▶ WHAT NEEDS TO BE DONE
Go through each line of the entries below and tally those containing the string "r²SCAN"; give only the total.

▶ AVAILABLE RECORDS
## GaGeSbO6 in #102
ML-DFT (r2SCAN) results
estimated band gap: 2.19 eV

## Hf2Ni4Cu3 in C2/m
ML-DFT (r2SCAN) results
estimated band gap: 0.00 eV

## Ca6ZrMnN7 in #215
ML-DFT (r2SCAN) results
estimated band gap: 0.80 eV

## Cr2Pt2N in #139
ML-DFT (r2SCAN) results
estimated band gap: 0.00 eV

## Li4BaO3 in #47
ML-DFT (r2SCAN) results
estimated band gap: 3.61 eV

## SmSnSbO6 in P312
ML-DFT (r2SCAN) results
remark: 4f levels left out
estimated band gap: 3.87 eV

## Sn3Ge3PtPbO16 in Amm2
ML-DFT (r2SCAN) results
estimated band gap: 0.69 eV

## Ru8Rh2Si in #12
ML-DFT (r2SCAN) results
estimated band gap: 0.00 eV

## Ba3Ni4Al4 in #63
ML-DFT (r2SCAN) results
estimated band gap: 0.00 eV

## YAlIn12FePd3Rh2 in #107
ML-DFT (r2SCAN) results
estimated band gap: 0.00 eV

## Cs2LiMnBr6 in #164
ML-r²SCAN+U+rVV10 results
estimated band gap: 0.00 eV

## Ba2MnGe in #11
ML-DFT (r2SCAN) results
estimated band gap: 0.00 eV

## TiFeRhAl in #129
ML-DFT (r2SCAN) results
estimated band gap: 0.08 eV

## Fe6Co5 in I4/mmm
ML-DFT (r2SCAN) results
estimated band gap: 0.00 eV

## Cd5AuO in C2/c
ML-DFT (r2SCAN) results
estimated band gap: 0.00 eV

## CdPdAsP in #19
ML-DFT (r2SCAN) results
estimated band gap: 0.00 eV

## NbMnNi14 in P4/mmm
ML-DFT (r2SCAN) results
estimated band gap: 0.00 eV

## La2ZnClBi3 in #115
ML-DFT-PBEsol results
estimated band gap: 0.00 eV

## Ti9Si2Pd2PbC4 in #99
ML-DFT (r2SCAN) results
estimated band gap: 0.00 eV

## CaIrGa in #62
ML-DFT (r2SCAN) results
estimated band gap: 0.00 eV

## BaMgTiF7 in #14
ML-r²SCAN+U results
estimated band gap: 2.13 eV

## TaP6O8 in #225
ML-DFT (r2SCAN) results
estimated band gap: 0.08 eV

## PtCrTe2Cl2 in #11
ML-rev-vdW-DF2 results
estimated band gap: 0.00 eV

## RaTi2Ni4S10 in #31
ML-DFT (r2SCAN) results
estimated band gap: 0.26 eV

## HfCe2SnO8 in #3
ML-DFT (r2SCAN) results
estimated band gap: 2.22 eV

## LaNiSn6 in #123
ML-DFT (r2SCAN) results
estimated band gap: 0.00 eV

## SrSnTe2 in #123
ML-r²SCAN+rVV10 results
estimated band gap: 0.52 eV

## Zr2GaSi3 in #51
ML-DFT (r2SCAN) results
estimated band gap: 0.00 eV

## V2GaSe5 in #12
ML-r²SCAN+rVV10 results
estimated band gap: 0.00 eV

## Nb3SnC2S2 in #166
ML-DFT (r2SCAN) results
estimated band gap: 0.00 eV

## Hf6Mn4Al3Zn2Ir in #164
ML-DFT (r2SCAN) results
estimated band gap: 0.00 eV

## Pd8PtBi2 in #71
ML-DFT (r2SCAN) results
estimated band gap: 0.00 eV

...

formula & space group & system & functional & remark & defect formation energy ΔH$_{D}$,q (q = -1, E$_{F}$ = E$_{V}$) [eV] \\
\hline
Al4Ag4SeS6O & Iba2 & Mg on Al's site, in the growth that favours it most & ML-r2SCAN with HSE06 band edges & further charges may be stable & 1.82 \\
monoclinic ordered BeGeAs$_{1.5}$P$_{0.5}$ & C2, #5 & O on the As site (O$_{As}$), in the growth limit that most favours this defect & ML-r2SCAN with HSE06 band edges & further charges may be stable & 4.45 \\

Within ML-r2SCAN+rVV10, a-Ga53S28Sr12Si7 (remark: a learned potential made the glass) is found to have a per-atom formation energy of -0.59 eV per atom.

* * *

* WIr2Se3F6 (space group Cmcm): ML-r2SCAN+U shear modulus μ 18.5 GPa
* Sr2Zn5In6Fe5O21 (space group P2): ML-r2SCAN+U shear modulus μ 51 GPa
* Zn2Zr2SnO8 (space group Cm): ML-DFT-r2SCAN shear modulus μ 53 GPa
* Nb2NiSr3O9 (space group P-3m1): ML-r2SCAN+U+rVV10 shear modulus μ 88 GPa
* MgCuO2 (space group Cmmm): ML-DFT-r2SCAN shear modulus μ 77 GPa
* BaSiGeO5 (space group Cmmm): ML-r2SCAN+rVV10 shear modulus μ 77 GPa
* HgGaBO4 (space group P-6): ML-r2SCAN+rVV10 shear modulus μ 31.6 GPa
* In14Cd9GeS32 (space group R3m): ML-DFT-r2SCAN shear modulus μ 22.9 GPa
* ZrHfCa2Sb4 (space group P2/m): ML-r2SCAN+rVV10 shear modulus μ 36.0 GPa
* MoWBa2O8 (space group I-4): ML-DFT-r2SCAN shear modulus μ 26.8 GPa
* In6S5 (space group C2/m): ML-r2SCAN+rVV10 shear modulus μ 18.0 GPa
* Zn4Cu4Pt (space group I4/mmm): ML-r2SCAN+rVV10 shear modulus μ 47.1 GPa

▶ TASK OUTPUT
4